• **Your task**
Copy the records below word for word, leaving out nothing.

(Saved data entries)

════════════════

Compound  Space group  Method  Phonon contribution to the Helmholtz free energy (T = 100 K) [meV per atom]
As2Ba3P  P-62m  ML-r2SCAN+rVV10  14.4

FrAgBaBr4 (P21/m) by ML-r2SCAN+rVV10 -> gap to the next-higher conduction band 1.0 eV
CdAg₂GeTe₃S (Cm) by ML-r2SCAN+rVV10 -> gap to the next-higher conduction band 1.6 eV
La4Sc4PSe10Br (Pna21) by ML-r2SCAN meta-GGA -> gap to the next-higher conduction band 0.0 eV
Ti₃Bi₂Rb₂O₁₀ (I4/mmm) by ML-r2SCAN meta-GGA -> gap to the next-higher conduction band 0.2 eV
Sc₂Mn₂S₅ (R3m) by ML-r2SCAN+rVV10 -> gap to the next-higher conduction band 0.3 eV
Li₃CuH₁₂Pt₂ (P4₂/n) by ML-r2SCAN meta-GGA -> gap to the next-higher conduction band 0.9 eV
Rb₄GeS₄ (P4₂/nmc) by ML-r2SCAN+rVV10 -> gap to the next-higher conduction band 0.2 eV
CuCrMgCsF₈ (Imma) by ML-r2SCAN meta-GGA -> gap to the next-higher conduction band 0.4 eV
K2BaNb6F18 (R-3) by ML-r2SCAN meta-GGA -> gap to the next-higher conduction band 0.0 eV
HgBa₂O₂At₂ (C2/m) by ML-r2SCAN+rVV10 -> gap to the next-higher conduction band 1.0 eV
Pb₂RbAs₅O₁₅ (Pc) by ML-r2SCAN meta-GGA -> gap to the next-higher conduction band 0.2 eV
Ba₂TlKF₆ (P4/mmm) by ML-r2SCAN meta-GGA -> gap to the next-higher conduction band 1.0 eV
SrCd3GeN4 (Cm) by ML-r2SCAN meta-GGA -> gap to the next-higher conduction band 2.6 eV
CaH₂O₂ (I4₁/amd) by ML-r2SCAN meta-GGA -> gap to the next-higher conduction band 1.5 eV
Ti₂ScBr₂Cl₄ (Pmn2₁) by ML-r2SCAN+rVV10 -> gap to the next-higher conduction band 0.0 eV
CdMg₂TeO₆ (R3) by ML-r2SCAN meta-GGA -> gap to the next-higher conduction band 4.0 eV
ScSr₂O₃I (P4/nmm) by ML-r2SCAN+rVV10 -> gap to the next-higher conduction band 0.0 eV
AgPOSe (P2₁) by ML-r2SCAN meta-GGA -> gap to the next-higher conduction band 0.1 eV
CsRb2H3 (P-3m1) by ML-r2SCAN+rVV10 -> gap to the next-higher conduction band 1.0 eV
Mg2ClF3 (P213) by ML-r2SCAN meta-GGA -> gap to the next-higher conduction band 1.6 eV
PuK₂Se₃ (C2/m) by ML-r2SCAN+rVV10 -> gap to the next-higher conduction band 0.0 eV
AlKTe₂ (I4̄) by ML-r2SCAN+rVV10 -> gap to the next-higher conduction band 0.4 eV
VNbMg₂NaKO₈ (R3c) by ML-r2SCAN meta-GGA -> gap to the next-higher conduction band 0.0 eV
In₂SiTe₃ (P1̄) by ML-r2SCAN+rVV10 -> gap to the next-higher conduction band 0.3 eV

════════════════

• **Answer space**
Compound  Space group  Method  Phonon contribution to the Helmholtz free energy (T = 100 K) [meV per atom]
As2Ba3P  P-62m  ML-r2SCAN+rVV10  14.4

FrAgBaBr4 (P21/m) by ML-r2SCAN+rVV10 -> gap to the next-higher conduction band 1.0 eV
CdAg₂GeTe₃S (Cm) by ML-r2SCAN+rVV10 -> gap to the next-higher conduction band 1.6 eV
La4Sc4PSe10Br (Pna21) by ML-r2SCAN meta-GGA -> gap to the next-higher conduction band 0.0 eV
Ti₃Bi₂Rb₂O₁₀ (I4/mmm) by ML-r2SCAN meta-GGA -> gap to the next-higher conduction band 0.2 eV
Sc₂Mn₂S₅ (R3m) by ML-r2SCAN+rVV10 -> gap to the next-higher conduction band 0.3 eV
Li₃CuH₁₂Pt₂ (P4₂/n) by ML-r2SCAN meta-GGA -> gap to the next-higher conduction band 0.9 eV
Rb₄GeS₄ (P4₂/nmc) by ML-r2SCAN+rVV10 -> gap to the next-higher conduction band 0.2 eV
CuCrMgCsF₈ (Imma) by ML-r2SCAN meta-GGA -> gap to the next-higher conduction band 0.4 eV
K2BaNb6F18 (R-3) by ML-r2SCAN meta-GGA -> gap to the next-higher conduction band 0.0 eV
HgBa₂O₂At₂ (C2/m) by ML-r2SCAN+rVV10 -> gap to the next-higher conduction band 1.0 eV
Pb₂RbAs₅O₁₅ (Pc) by ML-r2SCAN meta-GGA -> gap to the next-higher conduction band 0.2 eV
Ba₂TlKF₆ (P4/mmm) by ML-r2SCAN meta-GGA -> gap to the next-higher conduction band 1.0 eV
SrCd3GeN4 (Cm) by ML-r2SCAN meta-GGA -> gap to the next-higher conduction band 2.6 eV
CaH₂O₂ (I4₁/amd) by ML-r2SCAN meta-GGA -> gap to the next-higher conduction band 1.5 eV
Ti₂ScBr₂Cl₄ (Pmn2₁) by ML-r2SCAN+rVV10 -> gap to the next-higher conduction band 0.0 eV
CdMg₂TeO₆ (R3) by ML-r2SCAN meta-GGA -> gap to the next-higher conduction band 4.0 eV
ScSr₂O₃I (P4/nmm) by ML-r2SCAN+rVV10 -> gap to the next-higher conduction band 0.0 eV
AgPOSe (P2₁) by ML-r2SCAN meta-GGA -> gap to the next-higher conduction band 0.1 eV
CsRb2H3 (P-3m1) by ML-r2SCAN+rVV10 -> gap to the next-higher conduction band 1.0 eV
Mg2ClF3 (P213) by ML-r2SCAN meta-GGA -> gap to the next-higher conduction band 1.6 eV
PuK₂Se₃ (C2/m) by ML-r2SCAN+rVV10 -> gap to the next-higher conduction band 0.0 eV
AlKTe₂ (I4̄) by ML-r2SCAN+rVV10 -> gap to the next-higher conduction band 0.4 eV
VNbMg₂NaKO₈ (R3c) by ML-r2SCAN meta-GGA -> gap to the next-higher conduction band 0.0 eV
In₂SiTe₃ (P1̄) by ML-r2SCAN+rVV10 -> gap to the next-higher conduction band 0.3 eV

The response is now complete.